Prompt.
Only those lines in the data below from the line containing "formula & space" through the line containing "ML-r²SCAN & 2.85 \\", both included, should be restated word for word.

Supplied records.
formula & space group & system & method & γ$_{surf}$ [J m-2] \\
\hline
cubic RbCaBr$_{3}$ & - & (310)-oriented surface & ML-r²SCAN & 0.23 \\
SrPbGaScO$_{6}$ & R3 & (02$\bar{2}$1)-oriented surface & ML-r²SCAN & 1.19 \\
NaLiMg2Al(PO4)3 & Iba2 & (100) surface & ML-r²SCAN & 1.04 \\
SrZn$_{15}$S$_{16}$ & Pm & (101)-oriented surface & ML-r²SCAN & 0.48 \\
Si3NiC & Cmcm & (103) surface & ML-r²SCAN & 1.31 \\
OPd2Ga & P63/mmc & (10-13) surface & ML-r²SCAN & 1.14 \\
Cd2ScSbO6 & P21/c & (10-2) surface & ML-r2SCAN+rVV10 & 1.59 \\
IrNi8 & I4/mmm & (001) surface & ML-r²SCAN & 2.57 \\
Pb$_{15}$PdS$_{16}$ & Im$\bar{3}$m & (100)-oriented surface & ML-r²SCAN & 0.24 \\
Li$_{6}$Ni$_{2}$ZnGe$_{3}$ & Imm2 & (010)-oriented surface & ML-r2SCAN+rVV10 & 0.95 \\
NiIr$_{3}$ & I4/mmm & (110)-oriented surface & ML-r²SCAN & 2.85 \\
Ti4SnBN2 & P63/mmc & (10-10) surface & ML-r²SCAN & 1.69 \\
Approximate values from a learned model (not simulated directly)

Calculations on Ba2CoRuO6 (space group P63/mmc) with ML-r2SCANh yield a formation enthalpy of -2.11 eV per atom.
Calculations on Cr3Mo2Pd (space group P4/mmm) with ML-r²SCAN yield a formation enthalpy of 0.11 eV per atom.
--
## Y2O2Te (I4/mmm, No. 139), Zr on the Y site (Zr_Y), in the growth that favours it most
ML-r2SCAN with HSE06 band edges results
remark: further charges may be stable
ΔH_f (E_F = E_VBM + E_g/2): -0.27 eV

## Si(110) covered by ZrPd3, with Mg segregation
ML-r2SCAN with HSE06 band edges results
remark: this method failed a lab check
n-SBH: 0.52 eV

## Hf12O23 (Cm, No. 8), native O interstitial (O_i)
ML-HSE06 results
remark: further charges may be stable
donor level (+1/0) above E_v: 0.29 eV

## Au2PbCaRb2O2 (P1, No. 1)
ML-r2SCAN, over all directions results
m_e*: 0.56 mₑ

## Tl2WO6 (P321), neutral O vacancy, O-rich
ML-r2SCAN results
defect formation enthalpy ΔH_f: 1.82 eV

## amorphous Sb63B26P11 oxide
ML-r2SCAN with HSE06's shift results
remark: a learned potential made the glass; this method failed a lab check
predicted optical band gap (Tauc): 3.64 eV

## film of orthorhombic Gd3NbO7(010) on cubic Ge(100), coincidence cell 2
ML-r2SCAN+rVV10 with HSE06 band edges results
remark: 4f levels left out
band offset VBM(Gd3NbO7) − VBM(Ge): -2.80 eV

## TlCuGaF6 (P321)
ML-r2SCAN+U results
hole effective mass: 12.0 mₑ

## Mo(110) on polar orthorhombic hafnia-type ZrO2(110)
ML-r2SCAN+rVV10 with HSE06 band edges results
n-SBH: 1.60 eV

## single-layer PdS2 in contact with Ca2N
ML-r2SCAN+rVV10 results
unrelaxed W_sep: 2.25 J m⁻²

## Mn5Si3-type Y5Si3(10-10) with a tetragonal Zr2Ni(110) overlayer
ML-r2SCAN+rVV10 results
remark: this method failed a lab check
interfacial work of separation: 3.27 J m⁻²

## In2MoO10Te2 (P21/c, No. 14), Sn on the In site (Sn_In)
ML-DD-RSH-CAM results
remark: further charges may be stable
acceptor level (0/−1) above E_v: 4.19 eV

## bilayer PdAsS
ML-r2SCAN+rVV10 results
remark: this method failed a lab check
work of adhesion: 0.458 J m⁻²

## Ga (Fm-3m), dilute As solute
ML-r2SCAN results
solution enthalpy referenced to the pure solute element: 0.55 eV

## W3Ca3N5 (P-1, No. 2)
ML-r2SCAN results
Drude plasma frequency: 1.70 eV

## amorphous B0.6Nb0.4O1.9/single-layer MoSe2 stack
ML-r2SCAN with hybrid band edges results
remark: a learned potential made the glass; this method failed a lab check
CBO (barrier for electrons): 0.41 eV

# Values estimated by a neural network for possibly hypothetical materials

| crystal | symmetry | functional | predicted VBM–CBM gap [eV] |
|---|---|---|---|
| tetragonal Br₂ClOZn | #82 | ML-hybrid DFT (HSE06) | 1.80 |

Solution for this problem.
formula & space group & system & method & γ$_{surf}$ [J m-2] \\
\hline
cubic RbCaBr$_{3}$ & - & (310)-oriented surface & ML-r²SCAN & 0.23 \\
SrPbGaScO$_{6}$ & R3 & (02$\bar{2}$1)-oriented surface & ML-r²SCAN & 1.19 \\
NaLiMg2Al(PO4)3 & Iba2 & (100) surface & ML-r²SCAN & 1.04 \\
SrZn$_{15}$S$_{16}$ & Pm & (101)-oriented surface & ML-r²SCAN & 0.48 \\
Si3NiC & Cmcm & (103) surface & ML-r²SCAN & 1.31 \\
OPd2Ga & P63/mmc & (10-13) surface & ML-r²SCAN & 1.14 \\
Cd2ScSbO6 & P21/c & (10-2) surface & ML-r2SCAN+rVV10 & 1.59 \\
IrNi8 & I4/mmm & (001) surface & ML-r²SCAN & 2.57 \\
Pb$_{15}$PdS$_{16}$ & Im$\bar{3}$m & (100)-oriented surface & ML-r²SCAN & 0.24 \\
Li$_{6}$Ni$_{2}$ZnGe$_{3}$ & Imm2 & (010)-oriented surface & ML-r2SCAN+rVV10 & 0.95 \\
NiIr$_{3}$ & I4/mmm & (110)-oriented surface & ML-r²SCAN & 2.85 \\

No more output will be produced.